• [WHAT IS BEING ASKED] Transcribe only what runs from the line including "With ML-r2SCAN, we obtain for ZnIn3" through the last line of the entries, exactly as it appears.

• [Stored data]

• • • • •

ML estimates for possibly hypothetical materials (not first-principles results)

Calculations on La3BiSb2 in Immm with ML-r2SCAN+rVV10 yield a reflectance (dip in reflectance) of 35.3 %.
Calculations on Y2Pd2Ga in Immm with ML-r2SCAN yield a reflectance (dip in reflectance) of 32.8 %.
Calculations on K2NaAu4 in R-3m with ML-r2SCAN+rVV10 yield a reflectance (dip in reflectance) of 31.0 %.
With ML-r2SCAN, we obtain for CoSbSe2 in R-3m a reflectance (dip in reflectance) of 49.9 %.
Calculations on MnTi2 in I41/amd with ML-r2SCAN yield a reflectance (dip in reflectance) of 50.4 %.
With ML-r2SCAN, we obtain for TaVFe3S8 in P21/m a reflectance (dip in reflectance) of 31.7 %.
Calculations on BaTl2SiPd15 in P2_1/m with ML-r2SCAN yield a reflectance (dip in reflectance) of 52.6 %.
Calculations on Y6Mg3GaCu4Si6 in P-3m1 with ML-r2SCAN yield a reflectance (dip in reflectance) of 41.1 %.
Calculations on La5YTe4 in I4/mmm with ML-r2SCAN+rVV10 yield a reflectance (dip in reflectance) of 20.1 %.
With ML-r2SCAN, we obtain for InSnGe3 in Pbam a reflectance (dip in reflectance) of 56.8 %.
Calculations on Ba3PbO in Pm-3m with ML-r2SCAN+rVV10 yield a reflectance (dip in reflectance) of 31.7 %.
Calculations on Mn2Cr2GaFe in P6/mmm with ML-r2SCAN yield a reflectance (dip in reflectance) of 47.9 %.
With ML-r2SCAN, we obtain for Ca2Ni4ZnSn3 in P-4m2 a reflectance (dip in reflectance) of 40.9 %.
Calculations on CuSiSb2 in R-3 with ML-r2SCAN yield a reflectance (dip in reflectance) of 34.3 %.
With ML-r2SCAN, we obtain for Nb2Ag12Pd3W4 in Aem2 a reflectance (dip in reflectance) of 53.0 %.
Calculations on TiPd6Sn in P4/mmm with ML-r2SCAN yield a reflectance (dip in reflectance) of 61.2 %.
With ML-r2SCAN+rVV10, we obtain for CaY2Ni2 in P4/mbm a reflectance (dip in reflectance) of 51.9 %.
Calculations on Sc5Ta5Cr2C8 in R-3m with ML-r2SCAN yield a reflectance (dip in reflectance) of 40.2 %.
With ML-r2SCAN, we obtain for NiPd3As2 in Ibam a reflectance (dip in reflectance) of 43.9 %.
With ML-r2SCAN, we obtain for Ca5Ni4 in C2/m a reflectance (dip in reflectance) of 48.4 %.
With ML-r2SCAN, we obtain for MnPt2Cu in P4/mmm a reflectance (dip in reflectance) of 55.5 %.
With ML-r2SCAN, we obtain for ZnIn3 in R-3m a reflectance (dip in reflectance) of 81.0 %.
Calculations on YSn4Ga2 in Cmmm with ML-r2SCAN yield a reflectance (dip in reflectance) of 68.5 %.
With ML-r2SCAN, we obtain for Nb2GeC in P6_3/mmc a reflectance (dip in reflectance) of 46.3 %.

• • • • •

• [RESPONSE AREA]
With ML-r2SCAN, we obtain for ZnIn3 in R-3m a reflectance (dip in reflectance) of 81.0 %.
Calculations on YSn4Ga2 in Cmmm with ML-r2SCAN yield a reflectance (dip in reflectance) of 68.5 %.
With ML-r2SCAN, we obtain for Nb2GeC in P6_3/mmc a reflectance (dip in reflectance) of 46.3 %.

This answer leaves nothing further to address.